*Aim of the task*:
All lines from the one containing "With ML-HSE06 with" through the end of the data below must be reproduced exactly, and no others.

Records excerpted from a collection
Surrogate-model predictions for real and hypothetical materials (not simulated directly)

With ML-r2SCAN+rVV10, we obtain for Cs2LiInP2 (Ibam, No. 72) a hole eff. mass of 1.06 m0.
Calculations on P9H9Sb3O5 (P21) with ML-r2SCAN+rVV10 yield a hole eff. mass of 1.84 m0.
With ML-r2SCAN, we obtain for CaAgP (Pnma, No. 62) a hole eff. mass of 0.243 m0.
With ML-r2SCAN+rVV10, we obtain for Rb2MgCl4 (Cmmm) a hole eff. mass of 3.3 m0.
With ML-r2SCAN, we obtain for Ba8Sr7TiSi14O45 (P1, No. 1) a hole eff. mass of 17.7 m0.
Calculations on CdInPSe (R3m, No. 160) with ML-r2SCAN+rVV10, averaged at 300 K yield an average hole effective mass of 0.52 m0.
Calculations on K2Te5 (Pa-3, No. 205) with ML-r2SCAN yield a hole eff. mass of 1.35 m0.
With ML-r2SCAN, we obtain for NaSrCoH6 (F-43m, No. 216) a hole eff. mass of 48 m0.
Calculations on ZnAlPO4 (Imma, No. 74) with ML-r2SCAN+U yield a hole eff. mass of 1.27 m0.
Calculations on Mo2(PO4)3 (P1) with ML-r2SCAN+U yield a hole eff. mass of 14.3 m0.
With ML-r2SCAN+U, we obtain for Ca4MgFe8O17 (C2, No. 5) a hole eff. mass of 3.11 m0.
Calculations on Ag3SbTe3 (P2_13, No. 198) with ML-r2SCAN+rVV10 yield a hole eff. mass of 0.97 m0.
Calculations on LuFe3Ag3F15 (Immm) with ML-r2SCAN+U yield a hole eff. mass of 12.5 m0.
With ML-r2SCAN, we obtain for RaAl2Si2O8 (P-3, No. 147) a hole eff. mass of 7.8 m0.
With ML-r2SCAN, we obtain for CaReO4Cl (C2/m, No. 12) a hole eff. mass of 5.6 m0.
With ML-r2SCAN+rVV10, we obtain for C26H34Br4Np2 (P-1) a hole eff. mass of 36 m0.
Calculations on LiCaCuSnS4 (I-4, No. 82) with ML-r2SCAN+rVV10 yield a hole eff. mass of 1.76 m0.
With ML-r2SCAN+U, we obtain for Ag2CuCoF6 (P2_1/c, No. 14) a hole eff. mass of 5.2 m0.
With ML-r2SCAN, we obtain for Au4SiP8 (I41/a) a hole eff. mass of 0.62 m0.
With ML-r2SCAN, averaged at 300 K, over all directions, we obtain for AgVBeAlS4 (P2_1, No. 4) an average hole effective mass of 6.4 m0.
Calculations on C10H17F2N3 (P2_1, No. 4) with ML-r2SCAN+rVV10 yield a hole eff. mass of 9.6 m0.
With ML-HSE06 with spin-orbit coupling where it matters, averaged at 300 K, over all directions, we obtain for BaCaAg4Ge2S8 (P-1) (carriers: holes) a ⟨m_h*⟩ (HSE06) of 0.60 m0.
With ML-r2SCAN, we obtain for Ca2Cu2ZrSe5 (C2/m, No. 12) a hole eff. mass of 0.67 m0.
Calculations on Tl2CrTiBr6 (P-1, No. 2) with ML-r2SCAN+U+rVV10 yield a hole eff. mass of 5.9 m0.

*Completed task*:
With ML-HSE06 with spin-orbit coupling where it matters, averaged at 300 K, over all directions, we obtain for BaCaAg4Ge2S8 (P-1) (carriers: holes) a ⟨m_h*⟩ (HSE06) of 0.60 m0.
With ML-r2SCAN, we obtain for Ca2Cu2ZrSe5 (C2/m, No. 12) a hole eff. mass of 0.67 m0.
Calculations on Tl2CrTiBr6 (P-1, No. 2) with ML-r2SCAN+U+rVV10 yield a hole eff. mass of 5.9 m0.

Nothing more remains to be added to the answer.